▸ Try it:
Could you transcribe the whole listing, keeping every line exactly the same?

▸ Data for this task:
________________

- CuAlSeS (I212121), (101) surface: r2SCAN+rVV10 (remark: from the mean of two faces 0.4 eV apart) electron affinity (semilocal DFT) 3.62 eV, VBM depth below vacuum (semi-local functional) 5.54 eV
- Sr$_{3}$Au$_{4}$Al$_{4}$ (I$\bar{4}$3m, #217), (310)-oriented surface: GGA-PBEsol surface formation energy 0.96 J/m²
- OsNb8Mo3O32 (P1): r²SCAN magnetic moment 0.00 μ_B/atom
- AuBe$_{4}$Cd$_{3}$Sn$_{8}$P$_{16}$ (I$\bar{4}$, #82): r²SCAN V/N 22.3 Å3/atom
- alpha-Ti (P6$_{3}$/mmc, #194), (0001)-oriented surface: r²SCAN (remark: on (0001)) E$_{a}$(NH$_{3}$* dissociation, r2SCAN) 0.41 eV, transition-state energy E$_{TS}$ for dissociative adsorption of NH$_{3}$ (r²SCAN) -0.596 eV, adsorption energy ΔE$_{ads}$ of NH$_{3}$ dissociated into neighboring fragments, calculated with r2SCAN -3.05 eV
- Co$_{4}$Al$_{20}$C (P$\bar{4}$2m, #111), no spin: r²SCAN V/N 15.2 Å3/atom
- HfTa$_{5}$C$_{6}$ (C2/m, #12), dilute Mn solute: GGA-PBEsol Hf-site substitutional solution enthalpy of Mn 1.37 eV, solution energy of Mn on the Hf site at saturation 1.58 eV, change in supercell volume on replacing one hafnium atom with manganese -5.4 Å3
- TiSn7O16 (Immm), Cr on Sn's site: the study of a defect (r2SCAN, against HSE06's band edges) defect formation energy at mid-gap under the most favorable growth conditions 0.60 eV
- Sr$_{3}$Si$_{2}$As$_{4}$ (C2/c, #15): an optimally tuned hybrid (PBE-based, with a spin-orbit correction) calculated optimally tuned hybrid-functional separation between the lowest direct gap and the fundamental gap 0.00 eV
- Na$_{2}$Zn$_{3}$ (Immm, #71): r²SCAN magnetic moment 0.00 μ_B/atom
- MnAl15Sb12As4 (R3m): HSE calculated E$_{g}$ 0.00 eV
- TiMo$_{3}$As$_{4}$ (Pm, #6), (210)-oriented surface: r2SCAN+rVV10 surface formation energy 1.72 J/m²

180° domain wall on the (213̄0) plane in wurtzite ZnO, IDB* inversion domain boundary, kinks every 2½ unit cells, wall step by motion of these kinks
functional: r2SCAN+rVV10
d_mean(Zn) inside a domain: 1.967 Å
average zinc bond length at the domain wall: 1.965 Å
d_mean(Zn) at the domain-wall-motion transition state: 1.974 Å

Computed values

an adlayer of atomic O on Si-terminated NiSi2(111), 1.15 nm² cell by rev-vdW-DF2 (remark: not checked against measurements; the surface itself rearranges; at best metastable in rev-vdW-DF2; lies above a mixture of thinner and denser layers in rev-vdW-DF2; may be far too high, as forms that rebuild the surface were set aside) → adsorbate formation energy averaged over the layer, 12.2 nm⁻², with the chemical potential set by O2(g) -2.72 eV
gas-phase dissociative electron attachment e⁻ + GaMe(PH3) → Ga(PH3) + CH3⁻ by ωB97M-V//ωB97X-D3(BJ) (remark: not checked against measurements) → thermodynamic threshold energy at 0 K 2.57 eV
IrAl (Pm-3m), interstitial Cl, most stable site, Cl next to 2 Al and 2 Ir by r2SCAN (remark: the real crystal is probably full of vacancies, unlike this ideal one) → closest Cl-Al contact 2.08 Å, closest Cl-Ir contact 2.17 Å, distance from Cl to the nearest ideal Ir lattice site 1.67 Å
reaction SiN(C(CH3)(NCH(CH3)2))(CH(CH3)2)* → iPr-amd* + Si* on Ni-terminated δ-Ni2Si(100) (axes b < a < c), iPr-amd: N,N'-diisopropylacetamidinate by r2SCAN+rVV10//rev-vdW-DF2 (remark: not checked against measurements; the surface itself rearranges) → ΔE of reaction with adsorbates at infinite separation 0.26 eV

Ni2B [Pnma], (001) surface, 6.2 Å film / r2SCAN / surface energy 2.3 J/m2
MgSnFeF6 [C2], (1 0 0) surface plane, 5.3 Å thick film / PBEsol / surface energy 0.3 J/m2
ZrRu2Si2 [I4/mmm], (100) surface, 6.1 Å film / HSE06 (remark: doubtful: it includes the strain energy of another functional's geometry) / surface energy 2.7 J/m2
FrLuS2 [P63/mmc], (11-20) surface, 7.9 Å film / HSE06 / surface energy 0.4 J/m2
CaNbBi2O8 [Cmmm], (100) surface, 10.4 Å film / PBEsol / surface energy 0.7 J/m2
marcasite-type OsTe2, (0 1 0) surface plane, 12.8 Å thick film / LDA (remark: doubtful: it includes the strain energy of another functional's geometry) / surface energy 1.4 J/m2
Mn2SnF6 [P-31m], (11-20) surface, 11.1 Å film / PBEsol / surface energy 0.3 J/m2
LaPdAuIn [R3m], (11-20) surface, 9.4 Å film / PET-MAD-S 1.6 (machine-learned potential) / surface energy 1.0 J/m2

- Na2LiInP2 [Ibam]: r2SCAN+rVV10 magnetic moment 0.00 μB/atom
- Ca2La4Ge2I7 [C2/m]: r2SCAN+rVV10 magnetic moment 0.00 μB/atom
- rhombohedral CaLa₃Zn₄Te₂ [R-3m]: r2SCAN meta-GGA theoretical band gap 0.00 eV
- rhombohedral CaGa₂As₂ [R-3m]: GW (G0W0@r2SCAN) theoretical band gap 0.59 eV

compound; case; functional; remark; areal density of contacts from the film's O to the electrode's Ru [per nm²]; shortest length of contacts from the film's O to the electrode's Ru [Å]; mean length of contacts from the film's O to the electrode's Ru [Å]; areal density of contacts from the film's Hf to the electrode's Ru [per nm²]; shortest length of contacts from the film's Hf to the electrode's Ru [Å]; mean length of contacts from the film's Hf to the electrode's Ru [Å]
MFM capacitor at V = 0 (film: Pca21 HfO2 (001), both electrodes: Ru (0001)); 8 cation planes thick, hcp Ru strained to fit the film, abrupt single-domain model, polarization counted from cubic fluorite, at the interface that the polarization points away from; r2SCAN+rVV10; "not checked against measurements; the electrode is strained by up to 6.4%"; 12.7; 2.01; 2.13; 24.2; 3.05; 3.49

________________

▸ Task answer:
- CuAlSeS (I212121), (101) surface: r2SCAN+rVV10 (remark: from the mean of two faces 0.4 eV apart) electron affinity (semilocal DFT) 3.62 eV, VBM depth below vacuum (semi-local functional) 5.54 eV
- Sr$_{3}$Au$_{4}$Al$_{4}$ (I$\bar{4}$3m, #217), (310)-oriented surface: GGA-PBEsol surface formation energy 0.96 J/m²
- OsNb8Mo3O32 (P1): r²SCAN magnetic moment 0.00 μ_B/atom
- AuBe$_{4}$Cd$_{3}$Sn$_{8}$P$_{16}$ (I$\bar{4}$, #82): r²SCAN V/N 22.3 Å3/atom
- alpha-Ti (P6$_{3}$/mmc, #194), (0001)-oriented surface: r²SCAN (remark: on (0001)) E$_{a}$(NH$_{3}$* dissociation, r2SCAN) 0.41 eV, transition-state energy E$_{TS}$ for dissociative adsorption of NH$_{3}$ (r²SCAN) -0.596 eV, adsorption energy ΔE$_{ads}$ of NH$_{3}$ dissociated into neighboring fragments, calculated with r2SCAN -3.05 eV
- Co$_{4}$Al$_{20}$C (P$\bar{4}$2m, #111), no spin: r²SCAN V/N 15.2 Å3/atom
- HfTa$_{5}$C$_{6}$ (C2/m, #12), dilute Mn solute: GGA-PBEsol Hf-site substitutional solution enthalpy of Mn 1.37 eV, solution energy of Mn on the Hf site at saturation 1.58 eV, change in supercell volume on replacing one hafnium atom with manganese -5.4 Å3
- TiSn7O16 (Immm), Cr on Sn's site: the study of a defect (r2SCAN, against HSE06's band edges) defect formation energy at mid-gap under the most favorable growth conditions 0.60 eV
- Sr$_{3}$Si$_{2}$As$_{4}$ (C2/c, #15): an optimally tuned hybrid (PBE-based, with a spin-orbit correction) calculated optimally tuned hybrid-functional separation between the lowest direct gap and the fundamental gap 0.00 eV
- Na$_{2}$Zn$_{3}$ (Immm, #71): r²SCAN magnetic moment 0.00 μ_B/atom
- MnAl15Sb12As4 (R3m): HSE calculated E$_{g}$ 0.00 eV
- TiMo$_{3}$As$_{4}$ (Pm, #6), (210)-oriented surface: r2SCAN+rVV10 surface formation energy 1.72 J/m²

180° domain wall on the (213̄0) plane in wurtzite ZnO, IDB* inversion domain boundary, kinks every 2½ unit cells, wall step by motion of these kinks
functional: r2SCAN+rVV10
d_mean(Zn) inside a domain: 1.967 Å
average zinc bond length at the domain wall: 1.965 Å
d_mean(Zn) at the domain-wall-motion transition state: 1.974 Å

Computed values

an adlayer of atomic O on Si-terminated NiSi2(111), 1.15 nm² cell by rev-vdW-DF2 (remark: not checked against measurements; the surface itself rearranges; at best metastable in rev-vdW-DF2; lies above a mixture of thinner and denser layers in rev-vdW-DF2; may be far too high, as forms that rebuild the surface were set aside) → adsorbate formation energy averaged over the layer, 12.2 nm⁻², with the chemical potential set by O2(g) -2.72 eV
gas-phase dissociative electron attachment e⁻ + GaMe(PH3) → Ga(PH3) + CH3⁻ by ωB97M-V//ωB97X-D3(BJ) (remark: not checked against measurements) → thermodynamic threshold energy at 0 K 2.57 eV
IrAl (Pm-3m), interstitial Cl, most stable site, Cl next to 2 Al and 2 Ir by r2SCAN (remark: the real crystal is probably full of vacancies, unlike this ideal one) → closest Cl-Al contact 2.08 Å, closest Cl-Ir contact 2.17 Å, distance from Cl to the nearest ideal Ir lattice site 1.67 Å
reaction SiN(C(CH3)(NCH(CH3)2))(CH(CH3)2)* → iPr-amd* + Si* on Ni-terminated δ-Ni2Si(100) (axes b < a < c), iPr-amd: N,N'-diisopropylacetamidinate by r2SCAN+rVV10//rev-vdW-DF2 (remark: not checked against measurements; the surface itself rearranges) → ΔE of reaction with adsorbates at infinite separation 0.26 eV

Ni2B [Pnma], (001) surface, 6.2 Å film / r2SCAN / surface energy 2.3 J/m2
MgSnFeF6 [C2], (1 0 0) surface plane, 5.3 Å thick film / PBEsol / surface energy 0.3 J/m2
ZrRu2Si2 [I4/mmm], (100) surface, 6.1 Å film / HSE06 (remark: doubtful: it includes the strain energy of another functional's geometry) / surface energy 2.7 J/m2
FrLuS2 [P63/mmc], (11-20) surface, 7.9 Å film / HSE06 / surface energy 0.4 J/m2
CaNbBi2O8 [Cmmm], (100) surface, 10.4 Å film / PBEsol / surface energy 0.7 J/m2
marcasite-type OsTe2, (0 1 0) surface plane, 12.8 Å thick film / LDA (remark: doubtful: it includes the strain energy of another functional's geometry) / surface energy 1.4 J/m2
Mn2SnF6 [P-31m], (11-20) surface, 11.1 Å film / PBEsol / surface energy 0.3 J/m2
LaPdAuIn [R3m], (11-20) surface, 9.4 Å film / PET-MAD-S 1.6 (machine-learned potential) / surface energy 1.0 J/m2

- Na2LiInP2 [Ibam]: r2SCAN+rVV10 magnetic moment 0.00 μB/atom
- Ca2La4Ge2I7 [C2/m]: r2SCAN+rVV10 magnetic moment 0.00 μB/atom
- rhombohedral CaLa₃Zn₄Te₂ [R-3m]: r2SCAN meta-GGA theoretical band gap 0.00 eV
- rhombohedral CaGa₂As₂ [R-3m]: GW (G0W0@r2SCAN) theoretical band gap 0.59 eV

compound; case; functional; remark; areal density of contacts from the film's O to the electrode's Ru [per nm²]; shortest length of contacts from the film's O to the electrode's Ru [Å]; mean length of contacts from the film's O to the electrode's Ru [Å]; areal density of contacts from the film's Hf to the electrode's Ru [per nm²]; shortest length of contacts from the film's Hf to the electrode's Ru [Å]; mean length of contacts from the film's Hf to the electrode's Ru [Å]
MFM capacitor at V = 0 (film: Pca21 HfO2 (001), both electrodes: Ru (0001)); 8 cation planes thick, hcp Ru strained to fit the film, abrupt single-domain model, polarization counted from cubic fluorite, at the interface that the polarization points away from; r2SCAN+rVV10; "not checked against measurements; the electrode is strained by up to 6.4%"; 12.7; 2.01; 2.13; 24.2; 3.05; 3.49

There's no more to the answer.